What the task requires: Wherever a line of the data contains "SevenNet", copy that line.

Available records:

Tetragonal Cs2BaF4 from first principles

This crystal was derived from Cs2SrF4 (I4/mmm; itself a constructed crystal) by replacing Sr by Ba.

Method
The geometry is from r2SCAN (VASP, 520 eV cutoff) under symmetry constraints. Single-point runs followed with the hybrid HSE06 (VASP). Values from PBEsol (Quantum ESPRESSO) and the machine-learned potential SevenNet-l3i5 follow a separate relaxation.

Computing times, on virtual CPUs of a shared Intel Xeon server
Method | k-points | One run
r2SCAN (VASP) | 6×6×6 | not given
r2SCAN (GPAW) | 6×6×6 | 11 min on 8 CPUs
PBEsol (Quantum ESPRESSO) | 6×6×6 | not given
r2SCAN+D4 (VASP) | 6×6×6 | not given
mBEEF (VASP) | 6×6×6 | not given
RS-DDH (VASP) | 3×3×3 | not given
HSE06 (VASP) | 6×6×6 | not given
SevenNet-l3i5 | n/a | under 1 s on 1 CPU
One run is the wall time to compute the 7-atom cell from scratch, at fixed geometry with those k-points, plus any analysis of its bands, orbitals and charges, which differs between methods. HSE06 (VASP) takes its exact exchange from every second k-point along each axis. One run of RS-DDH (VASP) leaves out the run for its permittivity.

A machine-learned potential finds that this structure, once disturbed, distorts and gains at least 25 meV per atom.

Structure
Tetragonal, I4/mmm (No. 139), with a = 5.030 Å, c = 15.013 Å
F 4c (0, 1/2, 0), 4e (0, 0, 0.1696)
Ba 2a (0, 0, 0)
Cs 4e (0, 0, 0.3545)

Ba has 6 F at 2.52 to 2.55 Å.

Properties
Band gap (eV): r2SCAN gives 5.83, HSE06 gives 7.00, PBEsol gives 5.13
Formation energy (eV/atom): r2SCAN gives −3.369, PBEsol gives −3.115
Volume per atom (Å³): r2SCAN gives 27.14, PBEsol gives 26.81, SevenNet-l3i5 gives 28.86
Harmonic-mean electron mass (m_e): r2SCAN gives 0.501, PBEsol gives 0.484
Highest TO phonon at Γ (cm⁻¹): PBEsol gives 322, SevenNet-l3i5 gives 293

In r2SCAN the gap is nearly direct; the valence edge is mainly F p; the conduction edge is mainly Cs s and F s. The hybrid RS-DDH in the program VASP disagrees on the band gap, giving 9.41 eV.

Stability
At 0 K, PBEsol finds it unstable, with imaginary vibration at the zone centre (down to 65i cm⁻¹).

Worked solution:
The geometry is from r2SCAN (VASP, 520 eV cutoff) under symmetry constraints. Single-point runs followed with the hybrid HSE06 (VASP). Values from PBEsol (Quantum ESPRESSO) and the machine-learned potential SevenNet-l3i5 follow a separate relaxation.
SevenNet-l3i5 | n/a | under 1 s on 1 CPU
Volume per atom (Å³): r2SCAN gives 27.14, PBEsol gives 26.81, SevenNet-l3i5 gives 28.86
Highest TO phonon at Γ (cm⁻¹): PBEsol gives 322, SevenNet-l3i5 gives 293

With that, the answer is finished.